About this exercise: This task calls for copying each line below that contains "moments".

Stored items
⁂

Predictions of a model fitted to DFT for materials that may not exist

La₂Ru₉Sr (R3̄m, no. 166) by ML-r²SCAN → degree of spin polarization of the current 5 %
CrSe₃Ti (R3̄, no. 148) by ML-r²SCAN → degree of spin polarization of the current 99 %
InNi14Cu (P-62m) by ML-r²SCAN → degree of spin polarization of the current 62 %
Fe₃In (R3̄m, no. 166) by ML-r²SCAN → degree of spin polarization of the current 76 %
AgVCo (Cmcm) by ML-r²SCAN → degree of spin polarization of the current 5 %
CoPd₃Rh (P2₁/m, no. 11) by ML-r²SCAN → degree of spin polarization of the current 35 %
CeNb₄S₁₂Th₂ (P3̄c1, no. 165) by ML-r²SCAN → degree of spin polarization of the current 44 %
Co₃CrMn₂ (Cmmm, no. 65) by ML-r²SCAN → degree of spin polarization of the current 78 %
IrNdO₆Pb₂ (Fm3̄m, no. 225) by ML-r²SCAN (remark: 4f moments left out) → degree of spin polarization of the current -81 %
EuF₂S₄Sn₂Sr (R3, no. 146) by ML-r²SCAN → degree of spin polarization of the current 18 %
CuMnSe₄Zr (Imma, no. 74) by ML-r²SCAN → degree of spin polarization of the current 96 %
Cu₃S₄Zn (I4̄2m, no. 121) by ML-r²SCAN → degree of spin polarization of the current 19 %
CrS₆U₂ (C2/m, no. 12) by ML-r2SCAN+rVV10 → degree of spin polarization of the current 98 %
BaGdNi₄ (F4̄3m, no. 216) by ML-r²SCAN → degree of spin polarization of the current -7 %
CaGa₉Mn₂ (P6/mmm, no. 191) by ML-r²SCAN → degree of spin polarization of the current 9 %
CuMn₃Ti₄ (P4/mmm, no. 123) by ML-r²SCAN → degree of spin polarization of the current -8 %
Ir₃Ru (Pmmm, no. 47) by ML-r²SCAN → degree of spin polarization of the current -1 %
Hf7Mg2ScFe2 (P4/mmm) by ML-r²SCAN → degree of spin polarization of the current 10 %
Cu₆Zn₅ (Immm, no. 71) by ML-r²SCAN → degree of spin polarization of the current 29 %
Er₂In₂Mg₇Ni₂Sn (Cm, no. 8) by ML-r²SCAN (remark: 4f moments left out) → degree of spin polarization of the current 14 %
CoCrNi₂ (I4̄m2, no. 119) by ML-r²SCAN → degree of spin polarization of the current 10 %
Gd2Co12P7 (P-6) by ML-r²SCAN → degree of spin polarization of the current 62 %
Cr₂Ga₂NbTaTe₂ (R3̄m, no. 166) by ML-r²SCAN → degree of spin polarization of the current -14 %
CrIn₃ (Fm3̄m, no. 225) by ML-r²SCAN → degree of spin polarization of the current 1 %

⁂

Reply:
IrNdO₆Pb₂ (Fm3̄m, no. 225) by ML-r²SCAN (remark: 4f moments left out) → degree of spin polarization of the current -81 %
Er₂In₂Mg₇Ni₂Sn (Cm, no. 8) by ML-r²SCAN (remark: 4f moments left out) → degree of spin polarization of the current 14 %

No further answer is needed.